Your instructions: Reprint the entire listing exactly.

Material shown:
[LAK on r2SCAN geometries] InGaZnO4 (amorphous), Ga atom (with a share of the trapped electrons; neighbours O at 1.89, 1.92, 1.95 and 1.96 Å; nearest metal In at 2.62 Å; 1.95 Å from the defect) at an O vacancy (charge 0; the missing O was bonded to 2 In and 2 Ga; nearest metals In at 1.6 Å, Ga at 2.0 Å, Ga at 2.4 Å, In at 2.6 Å and Zn at 2.9 Å) (remark: such values missed their lab check; a learned potential made the glass): quadrupole coupling C_Q of ⁷¹Ga = 29.8 MHz, field-gradient asymmetry η = 0.57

First-principles data

HSE06 gives CsLaZn2Cl8 [R-3] a calculated energy gap of 5.26 eV.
Computed values

In4P3As in P1, Pb incorporated on the In sublattice (Pb_In) (site 1 of 4), substitution level 1/16; LDA (remark: doubtful: it includes the strain energy of another functional's geometry); substitution energy: 1.28 eV
Cu2WS2Se2 in P2; PET-OMat-S+D3(BJ) (machine-learned potential); lowest optical phonon frequency at Γ (imaginary shown as negative): 78.47 cm⁻¹
Al5PAs3Sb in R3m, (11-20) face, film 4.1 angstroms in thickness; PBE; mean nearest-neighbor separation: 2.413 Å; film thickness t from the outermost nuclear positions: 3.077 Å; minimum interatomic distance: 2.307 Å
3R-MoSSe in R3m, sheet, 2 layers; PBE+D3(BJ) (remark: doubtful); E_vac − E_VBM: 5.86 eV
B2 LiMg in Pm-3m; MACE-MPA-0 (machine-learned potential); Hill shear modulus: 15.20 GPa; polycrystalline Young's modulus (Hill): 37.70 GPa; single-crystal elastic constant C11: 32.36 GPa; single-crystal elastic constant C12: 20.12 GPa; single-crystal elastic constant C44: 27.48 GPa; Hill-averaged Poisson ratio: 0.240
Zn2SeTe in P3m1; LDA; calculated minimum direct band gap: 0.360 eV [measured: ZnSe0.5Te0.5 (alloy, F-43m): band gap 2.3 eV]
β-InSe, free-standing 2D crystal, thickness of 3 layers; r2SCAN+D3(BJ)-ATM+SOC; cleaving energy: 0.22 J/m^2
CSi7 in P-4m2, neutral C-site vacancy (V_C), in the carbon-rich limit, using a cell of 32 atoms; PET-MAD-S 1.6 (machine-learned potential); energy of formation: 1.01 eV
Ga4TeSe2S in Cm; LDA; electron band mass: 0.12 mₑ
Rh in P6_3/mmc, neutral O interstitial defect (O_i), 36-atom supercell, elemental reference states; r2SCAN; energy of formation: 1.24 eV
Sc2In2Al3N7 in R3m, Si substituting for In (site 2 of 2), 16.7% Si; r2SCAN (remark: doubtful); calculated largest gap near E_F: 1.291 eV
NaCl-type TbSe, (1 1 0) face, film 4.1 angstroms in thickness; PBEsol; spin polarisation of the electronic states near the Fermi level: -83.44 %; largest atomic spin magnetic moment: 5.504 μB
3R-MoSe2 in R3m, free-standing 2D crystal, thickness of 5 layers; LDA (remark: doubtful); E_vac − E_VBM: 4.94 eV
theta-Al2Cu, (1 0 1) face, film 9.5 angstroms in thickness; PBEsol (remark: doubtful: it includes the strain energy of another functional's geometry); surface energy γ: 1.50 J/m^2
Hf2Ti3N5 in I4/mmm, neutral N-site vacancy (V_N) (next to 5 Hf and 1 Ti), 50-atom supercell, elemental reference states; r2SCAN (remark: doubtful); energy of formation: 3.53 eV
TaW3Se4Te4 in P3m1, neutral Se-site vacancy (V_Se) (site 3 of 4), supercell size: 36 atoms; LDA; density of states within about 0.4 eV of the Fermi energy: 0.370 states/eV per atom
NbWSe2Te2 in P-6m2, Sb incorporated on the W sublattice (Sb_W), substitution level 1/4; vdW-DF-C09 (remark: doubtful: it includes the strain energy of another functional's geometry); substitution energy: 2.65 eV
MgVPO6 in Cm; LDA (remark: doubtful: the cell and its end members may not have kept one structure); ΔH_mix relative to MgV2O6 (C2/m) and MgP2O6 (C2/m): 4.310 meV/atom
orthorhombic PtSi in Pnma, (0 1 0) face, film 7.3 angstroms in thickness; WC; density of states within about 0.2 eV of the Fermi energy: 0.398 states/eV per atom
GaAlN2 in P3m1, (11-20) face, film 9.4 angstroms in thickness; PBEsol; E_vac − E_VBM: 5.87 eV
BaFe2P2O8 in P-1, (1 0 0) face, film 8.1 angstroms in thickness; CHGNet 0.3.0 (machine-learned potential) (remark: doubtful); surface energy γ: 0.29 J/m^2
FeSb2 in Pnnm, (0 1 0) face, film 9.6 angstroms in thickness; WC (remark: doubtful: it includes the strain energy of another functional's geometry); surface energy γ: 1.26 J/m^2
GeSb2Se4 in R3m, free-standing 2D crystal, layer number N = 1; HSE06 (remark: doubtful); CBM depth below vacuum: 5.51 eV
C49 HfSi2 in Cmcm, (110) surface, 3.6 Å film; r2SCAN (remark: doubtful: it includes the strain energy of another functional's geometry); surface energy γ: 2.03 J/m^2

Answer below:
[LAK on r2SCAN geometries] InGaZnO4 (amorphous), Ga atom (with a share of the trapped electrons; neighbours O at 1.89, 1.92, 1.95 and 1.96 Å; nearest metal In at 2.62 Å; 1.95 Å from the defect) at an O vacancy (charge 0; the missing O was bonded to 2 In and 2 Ga; nearest metals In at 1.6 Å, Ga at 2.0 Å, Ga at 2.4 Å, In at 2.6 Å and Zn at 2.9 Å) (remark: such values missed their lab check; a learned potential made the glass): quadrupole coupling C_Q of ⁷¹Ga = 29.8 MHz, field-gradient asymmetry η = 0.57

First-principles data

HSE06 gives CsLaZn2Cl8 [R-3] a calculated energy gap of 5.26 eV.
Computed values

In4P3As in P1, Pb incorporated on the In sublattice (Pb_In) (site 1 of 4), substitution level 1/16; LDA (remark: doubtful: it includes the strain energy of another functional's geometry); substitution energy: 1.28 eV
Cu2WS2Se2 in P2; PET-OMat-S+D3(BJ) (machine-learned potential); lowest optical phonon frequency at Γ (imaginary shown as negative): 78.47 cm⁻¹
Al5PAs3Sb in R3m, (11-20) face, film 4.1 angstroms in thickness; PBE; mean nearest-neighbor separation: 2.413 Å; film thickness t from the outermost nuclear positions: 3.077 Å; minimum interatomic distance: 2.307 Å
3R-MoSSe in R3m, sheet, 2 layers; PBE+D3(BJ) (remark: doubtful); E_vac − E_VBM: 5.86 eV
B2 LiMg in Pm-3m; MACE-MPA-0 (machine-learned potential); Hill shear modulus: 15.20 GPa; polycrystalline Young's modulus (Hill): 37.70 GPa; single-crystal elastic constant C11: 32.36 GPa; single-crystal elastic constant C12: 20.12 GPa; single-crystal elastic constant C44: 27.48 GPa; Hill-averaged Poisson ratio: 0.240
Zn2SeTe in P3m1; LDA; calculated minimum direct band gap: 0.360 eV [measured: ZnSe0.5Te0.5 (alloy, F-43m): band gap 2.3 eV]
β-InSe, free-standing 2D crystal, thickness of 3 layers; r2SCAN+D3(BJ)-ATM+SOC; cleaving energy: 0.22 J/m^2
CSi7 in P-4m2, neutral C-site vacancy (V_C), in the carbon-rich limit, using a cell of 32 atoms; PET-MAD-S 1.6 (machine-learned potential); energy of formation: 1.01 eV
Ga4TeSe2S in Cm; LDA; electron band mass: 0.12 mₑ
Rh in P6_3/mmc, neutral O interstitial defect (O_i), 36-atom supercell, elemental reference states; r2SCAN; energy of formation: 1.24 eV
Sc2In2Al3N7 in R3m, Si substituting for In (site 2 of 2), 16.7% Si; r2SCAN (remark: doubtful); calculated largest gap near E_F: 1.291 eV
NaCl-type TbSe, (1 1 0) face, film 4.1 angstroms in thickness; PBEsol; spin polarisation of the electronic states near the Fermi level: -83.44 %; largest atomic spin magnetic moment: 5.504 μB
3R-MoSe2 in R3m, free-standing 2D crystal, thickness of 5 layers; LDA (remark: doubtful); E_vac − E_VBM: 4.94 eV
theta-Al2Cu, (1 0 1) face, film 9.5 angstroms in thickness; PBEsol (remark: doubtful: it includes the strain energy of another functional's geometry); surface energy γ: 1.50 J/m^2
Hf2Ti3N5 in I4/mmm, neutral N-site vacancy (V_N) (next to 5 Hf and 1 Ti), 50-atom supercell, elemental reference states; r2SCAN (remark: doubtful); energy of formation: 3.53 eV
TaW3Se4Te4 in P3m1, neutral Se-site vacancy (V_Se) (site 3 of 4), supercell size: 36 atoms; LDA; density of states within about 0.4 eV of the Fermi energy: 0.370 states/eV per atom
NbWSe2Te2 in P-6m2, Sb incorporated on the W sublattice (Sb_W), substitution level 1/4; vdW-DF-C09 (remark: doubtful: it includes the strain energy of another functional's geometry); substitution energy: 2.65 eV
MgVPO6 in Cm; LDA (remark: doubtful: the cell and its end members may not have kept one structure); ΔH_mix relative to MgV2O6 (C2/m) and MgP2O6 (C2/m): 4.310 meV/atom
orthorhombic PtSi in Pnma, (0 1 0) face, film 7.3 angstroms in thickness; WC; density of states within about 0.2 eV of the Fermi energy: 0.398 states/eV per atom
GaAlN2 in P3m1, (11-20) face, film 9.4 angstroms in thickness; PBEsol; E_vac − E_VBM: 5.87 eV
BaFe2P2O8 in P-1, (1 0 0) face, film 8.1 angstroms in thickness; CHGNet 0.3.0 (machine-learned potential) (remark: doubtful); surface energy γ: 0.29 J/m^2
FeSb2 in Pnnm, (0 1 0) face, film 9.6 angstroms in thickness; WC (remark: doubtful: it includes the strain energy of another functional's geometry); surface energy γ: 1.26 J/m^2
GeSb2Se4 in R3m, free-standing 2D crystal, layer number N = 1; HSE06 (remark: doubtful); CBM depth below vacuum: 5.51 eV
C49 HfSi2 in Cmcm, (110) surface, 3.6 Å film; r2SCAN (remark: doubtful: it includes the strain energy of another functional's geometry); surface energy γ: 2.03 J/m^2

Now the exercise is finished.